EXERCISE INSTRUCTIONS: All that is wanted is a word-for-word copy of the data from its first line to the line containing "AgSiP (space group", both included.

(INPUT FOR THIS TASK begins)

Computed values

tetragonal Ti5Rh4Zn intermetallic (space group No. 123) by r2SCAN -> Ti 3d projected DOS at the Fermi level (states/eV per Ti atom) 1.32, Rh 4d projected DOS at the Fermi level (states/eV per Rh atom) 0.74, Zn 3d projected DOS at the Fermi level (states/eV per Zn atom) 0.019
AgSiP (space group R3m) by r2SCAN -> Pugh ratio (K/G) 2.27, longitudinal elastic wave velocity (vl) 5.12 km/s, vt 2.70 km/s, average sound speed v_avg 3.02 km/s, ΘD 328 K, minimum phonon thermal conductivity 0.78 W/m-K
pyrite-type osmium(IV) sulfide (space group No. 205) by GW (G0W0 from HSE06) -> calculated smallest direct band-gap energy Eg,dir 1.11 eV, quasiparticle renormalization factor Z at the VBM 0.78, Z factor at the conduction band edge 0.81, calculated band-gap energy (incl. SOC) 0.65 eV, calculated SOC-corrected minimum direct gap 0.89 eV; vs measured: optical gap = 2.0 eV (298 K)
triclinic iron vanadium molybdenum oxide (FeVMoO7) (space group No. 2) by r2SCAN+U -> number of electrons in occupied 2p states per O atom 4.8, normalized first moment of the occupied O 2p projected density of states about the VBM -2.21 eV
cubic Sc12Fe6Sn intermetallic (space group No. 204) by r2SCAN -> elastic tensor component C11 112 GPa, elastic tensor component C12 49.8 GPa, elastic tensor component C44 38.4 GPa
YSc2Pd4Ga (space group R-3m) by r2SCAN -> number of electrons in occupied 4d states per Y atom 2.0, EF-referenced center of mass of the occupied Y 4d partial DOS -2.29 eV, number of electrons in occupied 3d states per Sc atom 1.7, EF-referenced center of mass of the occupied Sc 3d partial DOS -2.43 eV, number of electrons in occupied 4d states per Pd atom 9.3, EF-referenced center of mass of the occupied Pd 4d partial DOS -3.54 eV
rhombohedral NbTi4La3Ba3O18 (space group No. 160) by r2SCAN -> me* 2.50 m₀
Np6PuN12 (space group R-3) by r2SCAN -> Drude plasma frequency 0.78 eV, rms band velocity at the Fermi level 1.22 ×10⁵ m/s, product of electrical resistivity ρ and carrier mean free path λ 106 ×10⁻¹⁶ Ω m², min. plasma freq. 0.73 eV, Drude plasma energy (maximum over directions) 0.87 eV, resistivity × MFP along the best axis 93.7 ×10⁻¹⁶ Ω m²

DFT results

When B2HfO6Sr [No. 148] (window: 850 1100) is calculated with r²SCAN, the position of the strongest Raman peak between 850 and 1100 cm⁻¹ is 1000 1/cm, the Raman scattering efficiency of the strongest peak in the 850–1100 cm⁻¹ range is 3.0 10⁻⁹ per cm and steradian, the total Raman scattering efficiency in the 850–1100 cm⁻¹ range (excluding LO modes) is 3.0 10⁻⁹ per cm and steradian, the integrated intensity of the strongest Raman peak between 850 and 1100 cm⁻¹ relative to the whole spectrum is 2 % and the maximum zone-center phonon frequency without the nonanalytic correction is 1254 1/cm.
r2SCAN run on Ca2HgZnS4 [I-42m, No. 121] finished: formation energy = -1.32 eV/atom
r2SCAN+rVV10 run on rosiaite-type CaSb2O6 finished: density = 5.31 g/cm³, cohesive energy = 4.90 eV/atom
r2SCAN+rVV10 run on Sc2Ta3Ge4 [P2_1/c, No. 14] finished: calculated band gap = 0.00 eV
r2SCAN run on Sb3AsSe6 [R3, No. 146] finished: magnetic moment = 0.00 μB/atom
r2SCAN run on Cs4K2Au [I4/mmm, No. 139] finished: magnetic moment = 0.00 μB/atom
the study of adsorption in HSE06 (starting from r2SCAN's structures) run on (010)-oriented LaMoO4 surface [C2/c, No. 15] finished: adsorption energy of H2O by HSE06 = -0.84 eV
r2SCAN run on (11-21)-oriented ErRhSn surface [P-62m, No. 189] finished: surface energy = 1.23 J/m2
r2SCAN run on RhCu47Sn16 [Cm] finished: density = 9.20 g/cm³, energy above competing phases = 37 meV/atom, cohesive energy = 3.74 eV/atom, states at Fermi level = 0.27 per eV per atom
r2SCAN+rVV10 run on TlHoSe2 [R-3m, No. 166] finished: formation energy = -1.61 eV/atom
RPBE run on (0001)-oriented Ti5Al2C3 MAX phase surface finished: adsorption energy of H by RPBE = -1.29 eV, adsorption energy of OH by RPBE = -2.41 eV, adsorption energy of H less that of OH by RPBE = 1.12 eV
r2SCAN run on NbW3Mo2 [Imma, No. 74] finished: elongation of the equilibrium shape = 1, flatness of the equilibrium shape = 1.02, mean surface energy of the equilibrium shape = 3.291 J/m², formation energy of a 5 nm particle = 0.356 eV per atom, sphericity of the equilibrium shape = 0.95
r2SCAN run on Er5Ge3C [P63/mcm], (10-11) surface finished: work function = 2.91 eV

(INPUT FOR THIS TASK ends)

YOUR SOLUTION:
Computed values

tetragonal Ti5Rh4Zn intermetallic (space group No. 123) by r2SCAN -> Ti 3d projected DOS at the Fermi level (states/eV per Ti atom) 1.32, Rh 4d projected DOS at the Fermi level (states/eV per Rh atom) 0.74, Zn 3d projected DOS at the Fermi level (states/eV per Zn atom) 0.019
AgSiP (space group R3m) by r2SCAN -> Pugh ratio (K/G) 2.27, longitudinal elastic wave velocity (vl) 5.12 km/s, vt 2.70 km/s, average sound speed v_avg 3.02 km/s, ΘD 328 K, minimum phonon thermal conductivity 0.78 W/m-K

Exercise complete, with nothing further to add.